--- Task to carry out ---
Beginning with the line that contains "At the r²SCAN+rVV10", copy each remaining line of the data below exactly.

--- Data extract ---
According to DFT (r2SCAN), tetragonal Ag4CaLi2 (No. 139) has a magnetization M of 0.00 Bohr magnetons per atom.
At the r²SCAN+rVV10 level, tetragonal CdSb2(321) surface (No. 98) (remark: may be polar) shows a surface formation energy of 0.56 J/m^2.
According to DFT (r2SCAN), Mg2CoH6 (P63mc) has an optical transmission window width above the lowest-energy plasmon of 0.00 eV, a width of the photon-energy interval showing hyperbolic behaviour of 0.15 eV, a CIE 1976 a,b chroma of 30, a lightness in CIE L*a*b* colour space of 57, an a* of 16 and a colour coordinate b* of 25.
At the DFT (r2SCAN) level, GaO (Pnnm) (temperature: 300) shows a phonon thermal conductivity κph in the direction where it is highest, from the Boltzmann equation with r2SCAN at 300 K of 29.48 W/(m K), a lattice contribution to the thermal conductivity at 300 K (directional average, single isotope per element, r2SCAN + BTE) of 21.87 W/(m K), a four-phonon (4ph) share of scattering among the phonons responsible for heat transport at 300 K from the Peierls–Boltzmann equation in r2SCAN of 11.4 %, a mean free path above which phonons carry half of the heat at 300 K (Boltzmann transport, r²SCAN) of 42.3 nm, a lattice thermal conductivity along the a axis at 300 K from the Boltzmann transport equation with r2SCAN of 22.26 W/(m K) and a κph(300 K) parallel to b from the Peierls–Boltzmann equation at the r²SCAN level of 12.84 W/(m K).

--- Solution for this exercise ---
At the r²SCAN+rVV10 level, tetragonal CdSb2(321) surface (No. 98) (remark: may be polar) shows a surface formation energy of 0.56 J/m^2.
According to DFT (r2SCAN), Mg2CoH6 (P63mc) has an optical transmission window width above the lowest-energy plasmon of 0.00 eV, a width of the photon-energy interval showing hyperbolic behaviour of 0.15 eV, a CIE 1976 a,b chroma of 30, a lightness in CIE L*a*b* colour space of 57, an a* of 16 and a colour coordinate b* of 25.
At the DFT (r2SCAN) level, GaO (Pnnm) (temperature: 300) shows a phonon thermal conductivity κph in the direction where it is highest, from the Boltzmann equation with r2SCAN at 300 K of 29.48 W/(m K), a lattice contribution to the thermal conductivity at 300 K (directional average, single isotope per element, r2SCAN + BTE) of 21.87 W/(m K), a four-phonon (4ph) share of scattering among the phonons responsible for heat transport at 300 K from the Peierls–Boltzmann equation in r2SCAN of 11.4 %, a mean free path above which phonons carry half of the heat at 300 K (Boltzmann transport, r²SCAN) of 42.3 nm, a lattice thermal conductivity along the a axis at 300 K from the Boltzmann transport equation with r2SCAN of 22.26 W/(m K) and a κph(300 K) parallel to b from the Peierls–Boltzmann equation at the r²SCAN level of 12.84 W/(m K).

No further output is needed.